=== Problem to solve ===
Which lines in the records below contain the word "slab"? Report each of them.

=== Listed entries ===
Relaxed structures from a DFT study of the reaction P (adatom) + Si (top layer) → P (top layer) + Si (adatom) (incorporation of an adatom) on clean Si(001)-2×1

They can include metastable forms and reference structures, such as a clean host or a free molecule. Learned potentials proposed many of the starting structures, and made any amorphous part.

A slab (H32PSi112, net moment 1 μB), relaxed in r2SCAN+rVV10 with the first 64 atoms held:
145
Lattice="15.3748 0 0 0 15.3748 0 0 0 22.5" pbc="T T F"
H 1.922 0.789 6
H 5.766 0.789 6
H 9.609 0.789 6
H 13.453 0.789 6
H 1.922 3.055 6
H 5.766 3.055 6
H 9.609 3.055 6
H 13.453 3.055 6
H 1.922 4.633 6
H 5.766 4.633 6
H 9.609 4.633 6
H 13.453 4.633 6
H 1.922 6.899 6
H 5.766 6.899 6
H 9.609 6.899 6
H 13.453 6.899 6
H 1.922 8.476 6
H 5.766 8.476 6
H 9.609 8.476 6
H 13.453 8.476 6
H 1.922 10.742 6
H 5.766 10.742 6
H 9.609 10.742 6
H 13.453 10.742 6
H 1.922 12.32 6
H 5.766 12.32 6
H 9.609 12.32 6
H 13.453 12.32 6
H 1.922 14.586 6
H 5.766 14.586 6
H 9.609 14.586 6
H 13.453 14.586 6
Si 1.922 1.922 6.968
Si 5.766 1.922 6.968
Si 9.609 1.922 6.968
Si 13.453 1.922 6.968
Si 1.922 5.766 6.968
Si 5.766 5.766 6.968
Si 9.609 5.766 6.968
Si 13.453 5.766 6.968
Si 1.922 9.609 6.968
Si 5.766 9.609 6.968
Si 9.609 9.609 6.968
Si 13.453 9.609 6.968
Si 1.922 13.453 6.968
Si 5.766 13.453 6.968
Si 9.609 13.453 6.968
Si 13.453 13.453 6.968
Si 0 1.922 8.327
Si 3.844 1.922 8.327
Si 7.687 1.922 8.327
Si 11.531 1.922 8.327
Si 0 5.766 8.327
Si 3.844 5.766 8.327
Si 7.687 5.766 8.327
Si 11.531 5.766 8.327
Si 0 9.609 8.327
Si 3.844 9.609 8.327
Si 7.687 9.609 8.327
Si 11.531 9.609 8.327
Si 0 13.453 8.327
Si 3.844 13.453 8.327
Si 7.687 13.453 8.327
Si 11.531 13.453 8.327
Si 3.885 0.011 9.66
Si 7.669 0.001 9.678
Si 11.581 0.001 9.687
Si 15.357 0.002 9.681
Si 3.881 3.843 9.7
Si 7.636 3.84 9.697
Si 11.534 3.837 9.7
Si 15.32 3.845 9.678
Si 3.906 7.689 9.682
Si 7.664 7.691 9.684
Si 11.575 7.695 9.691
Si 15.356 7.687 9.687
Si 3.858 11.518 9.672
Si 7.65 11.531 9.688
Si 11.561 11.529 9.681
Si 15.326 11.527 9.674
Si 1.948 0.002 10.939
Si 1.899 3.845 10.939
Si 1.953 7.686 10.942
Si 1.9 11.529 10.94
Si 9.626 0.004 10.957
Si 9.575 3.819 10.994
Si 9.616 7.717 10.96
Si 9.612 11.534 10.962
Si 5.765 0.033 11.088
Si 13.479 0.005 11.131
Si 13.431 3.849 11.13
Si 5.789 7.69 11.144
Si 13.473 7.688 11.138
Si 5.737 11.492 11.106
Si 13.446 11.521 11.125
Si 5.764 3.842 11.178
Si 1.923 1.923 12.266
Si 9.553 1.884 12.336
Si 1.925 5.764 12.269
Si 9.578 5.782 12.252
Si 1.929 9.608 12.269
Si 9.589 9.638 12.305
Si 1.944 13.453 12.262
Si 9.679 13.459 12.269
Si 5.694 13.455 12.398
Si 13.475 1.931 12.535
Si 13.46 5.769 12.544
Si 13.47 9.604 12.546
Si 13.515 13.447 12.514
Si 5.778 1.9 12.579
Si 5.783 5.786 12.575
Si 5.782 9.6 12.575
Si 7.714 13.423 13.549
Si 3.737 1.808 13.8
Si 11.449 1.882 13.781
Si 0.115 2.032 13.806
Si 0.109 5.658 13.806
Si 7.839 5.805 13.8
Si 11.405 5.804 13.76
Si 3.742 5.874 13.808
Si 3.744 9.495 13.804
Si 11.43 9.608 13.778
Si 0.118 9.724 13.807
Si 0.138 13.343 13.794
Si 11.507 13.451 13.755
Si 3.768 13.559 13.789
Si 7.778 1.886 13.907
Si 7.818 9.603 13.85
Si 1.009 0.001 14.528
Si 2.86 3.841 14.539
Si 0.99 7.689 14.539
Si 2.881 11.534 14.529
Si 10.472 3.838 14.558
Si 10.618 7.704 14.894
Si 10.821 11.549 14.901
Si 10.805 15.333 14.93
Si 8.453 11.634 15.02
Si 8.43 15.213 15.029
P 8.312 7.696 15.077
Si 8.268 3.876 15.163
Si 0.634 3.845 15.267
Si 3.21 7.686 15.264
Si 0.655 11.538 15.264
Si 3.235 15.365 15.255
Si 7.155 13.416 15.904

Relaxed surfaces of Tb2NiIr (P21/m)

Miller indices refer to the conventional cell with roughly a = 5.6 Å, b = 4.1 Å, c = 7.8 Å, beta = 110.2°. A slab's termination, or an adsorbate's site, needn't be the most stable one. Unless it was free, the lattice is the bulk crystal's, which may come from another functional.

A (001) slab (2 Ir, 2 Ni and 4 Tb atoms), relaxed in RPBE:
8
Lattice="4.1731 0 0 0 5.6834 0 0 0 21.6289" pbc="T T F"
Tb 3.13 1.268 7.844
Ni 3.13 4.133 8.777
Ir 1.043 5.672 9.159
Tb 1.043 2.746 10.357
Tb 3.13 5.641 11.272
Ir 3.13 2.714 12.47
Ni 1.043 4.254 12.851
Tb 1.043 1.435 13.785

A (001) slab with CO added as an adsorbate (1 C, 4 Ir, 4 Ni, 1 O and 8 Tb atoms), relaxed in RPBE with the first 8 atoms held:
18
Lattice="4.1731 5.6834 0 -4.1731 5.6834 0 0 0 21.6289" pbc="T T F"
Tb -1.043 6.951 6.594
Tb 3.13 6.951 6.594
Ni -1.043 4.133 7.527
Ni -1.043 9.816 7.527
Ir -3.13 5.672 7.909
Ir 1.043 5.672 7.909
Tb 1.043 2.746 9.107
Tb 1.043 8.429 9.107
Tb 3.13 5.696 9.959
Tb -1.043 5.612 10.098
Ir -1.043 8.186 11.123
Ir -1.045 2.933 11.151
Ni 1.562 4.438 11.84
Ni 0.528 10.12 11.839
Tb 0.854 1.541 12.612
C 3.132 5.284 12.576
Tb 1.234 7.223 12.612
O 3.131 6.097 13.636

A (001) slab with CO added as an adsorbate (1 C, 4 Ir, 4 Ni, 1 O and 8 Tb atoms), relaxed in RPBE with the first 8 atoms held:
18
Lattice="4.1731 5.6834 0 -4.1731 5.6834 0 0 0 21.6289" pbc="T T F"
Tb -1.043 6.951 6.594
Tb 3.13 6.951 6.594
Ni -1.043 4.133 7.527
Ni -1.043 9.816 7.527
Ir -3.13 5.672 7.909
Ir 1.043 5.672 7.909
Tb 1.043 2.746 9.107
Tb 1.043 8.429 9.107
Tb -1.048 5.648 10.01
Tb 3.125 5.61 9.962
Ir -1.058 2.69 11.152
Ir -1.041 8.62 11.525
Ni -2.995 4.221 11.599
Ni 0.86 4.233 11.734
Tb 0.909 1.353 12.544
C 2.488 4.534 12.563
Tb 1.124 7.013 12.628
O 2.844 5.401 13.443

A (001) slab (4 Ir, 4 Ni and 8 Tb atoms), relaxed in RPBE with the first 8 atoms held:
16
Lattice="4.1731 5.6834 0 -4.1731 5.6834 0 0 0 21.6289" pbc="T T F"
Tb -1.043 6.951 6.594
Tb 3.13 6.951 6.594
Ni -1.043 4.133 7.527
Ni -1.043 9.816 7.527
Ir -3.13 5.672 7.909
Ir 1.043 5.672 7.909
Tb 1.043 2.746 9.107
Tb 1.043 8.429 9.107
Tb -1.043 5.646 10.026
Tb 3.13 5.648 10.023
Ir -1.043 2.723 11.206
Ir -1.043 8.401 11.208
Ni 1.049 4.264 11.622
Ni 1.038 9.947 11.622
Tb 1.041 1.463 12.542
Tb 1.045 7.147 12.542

=== Exercise response ===
A slab (H32PSi112, net moment 1 μB), relaxed in r2SCAN+rVV10 with the first 64 atoms held:
Miller indices refer to the conventional cell with roughly a = 5.6 Å, b = 4.1 Å, c = 7.8 Å, beta = 110.2°. A slab's termination, or an adsorbate's site, needn't be the most stable one. Unless it was free, the lattice is the bulk crystal's, which may come from another functional.
A (001) slab (2 Ir, 2 Ni and 4 Tb atoms), relaxed in RPBE:
A (001) slab with CO added as an adsorbate (1 C, 4 Ir, 4 Ni, 1 O and 8 Tb atoms), relaxed in RPBE with the first 8 atoms held:
A (001) slab with CO added as an adsorbate (1 C, 4 Ir, 4 Ni, 1 O and 8 Tb atoms), relaxed in RPBE with the first 8 atoms held:
A (001) slab (4 Ir, 4 Ni and 8 Tb atoms), relaxed in RPBE with the first 8 atoms held:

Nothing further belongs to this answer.